- Instructions to follow -
From the listing below, set down exactly the lines between the one holding "Na2ZnPdO4, -1.4 450 140" and the one holding "NbAl1.22Cu0.78, -0.40 439 230", inclusive. No other line is wanted.
_ _ _ _ _
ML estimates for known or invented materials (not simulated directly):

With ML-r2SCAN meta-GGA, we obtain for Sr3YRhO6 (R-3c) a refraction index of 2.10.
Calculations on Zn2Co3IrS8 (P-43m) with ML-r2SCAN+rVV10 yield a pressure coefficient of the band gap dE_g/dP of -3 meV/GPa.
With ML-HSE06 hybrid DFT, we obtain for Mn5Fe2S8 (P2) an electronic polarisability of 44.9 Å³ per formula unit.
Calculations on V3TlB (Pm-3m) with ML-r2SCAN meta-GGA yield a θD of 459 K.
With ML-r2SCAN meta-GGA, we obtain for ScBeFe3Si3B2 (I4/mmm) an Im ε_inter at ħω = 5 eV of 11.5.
_ _ _ _ _
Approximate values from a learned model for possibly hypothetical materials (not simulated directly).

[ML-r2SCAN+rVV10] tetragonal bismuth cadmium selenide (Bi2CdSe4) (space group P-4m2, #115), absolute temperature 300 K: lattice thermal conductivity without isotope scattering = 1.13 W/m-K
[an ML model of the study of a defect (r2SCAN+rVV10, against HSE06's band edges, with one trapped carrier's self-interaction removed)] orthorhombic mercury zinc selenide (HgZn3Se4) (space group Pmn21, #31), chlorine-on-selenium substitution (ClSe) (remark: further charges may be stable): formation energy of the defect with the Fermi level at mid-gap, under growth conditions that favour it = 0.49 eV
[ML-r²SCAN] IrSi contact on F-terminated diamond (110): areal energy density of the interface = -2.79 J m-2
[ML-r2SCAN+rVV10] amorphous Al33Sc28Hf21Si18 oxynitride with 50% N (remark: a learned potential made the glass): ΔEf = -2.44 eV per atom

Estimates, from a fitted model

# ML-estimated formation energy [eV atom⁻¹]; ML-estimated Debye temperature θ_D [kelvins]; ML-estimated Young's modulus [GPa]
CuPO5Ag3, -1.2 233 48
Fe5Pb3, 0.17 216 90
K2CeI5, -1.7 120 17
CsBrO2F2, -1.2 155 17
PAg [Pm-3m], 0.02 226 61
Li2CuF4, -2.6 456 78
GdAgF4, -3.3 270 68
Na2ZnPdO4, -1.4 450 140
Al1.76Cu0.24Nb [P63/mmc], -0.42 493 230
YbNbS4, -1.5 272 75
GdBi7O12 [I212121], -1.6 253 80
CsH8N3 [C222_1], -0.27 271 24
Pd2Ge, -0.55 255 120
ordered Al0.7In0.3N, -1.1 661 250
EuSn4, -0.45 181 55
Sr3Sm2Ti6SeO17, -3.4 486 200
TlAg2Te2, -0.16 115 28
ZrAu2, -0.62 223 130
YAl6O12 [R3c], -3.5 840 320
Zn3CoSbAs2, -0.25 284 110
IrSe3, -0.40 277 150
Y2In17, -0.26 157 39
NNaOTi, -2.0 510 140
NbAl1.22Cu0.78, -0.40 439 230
_ _ _ _ _
- Output of the exercise -
Na2ZnPdO4, -1.4 450 140
Al1.76Cu0.24Nb [P63/mmc], -0.42 493 230
YbNbS4, -1.5 272 75
GdBi7O12 [I212121], -1.6 253 80
CsH8N3 [C222_1], -0.27 271 24
Pd2Ge, -0.55 255 120
ordered Al0.7In0.3N, -1.1 661 250
EuSn4, -0.45 181 55
Sr3Sm2Ti6SeO17, -3.4 486 200
TlAg2Te2, -0.16 115 28
ZrAu2, -0.62 223 130
YAl6O12 [R3c], -3.5 840 320
Zn3CoSbAs2, -0.25 284 110
IrSe3, -0.40 277 150
Y2In17, -0.26 157 39
NNaOTi, -2.0 510 140
NbAl1.22Cu0.78, -0.40 439 230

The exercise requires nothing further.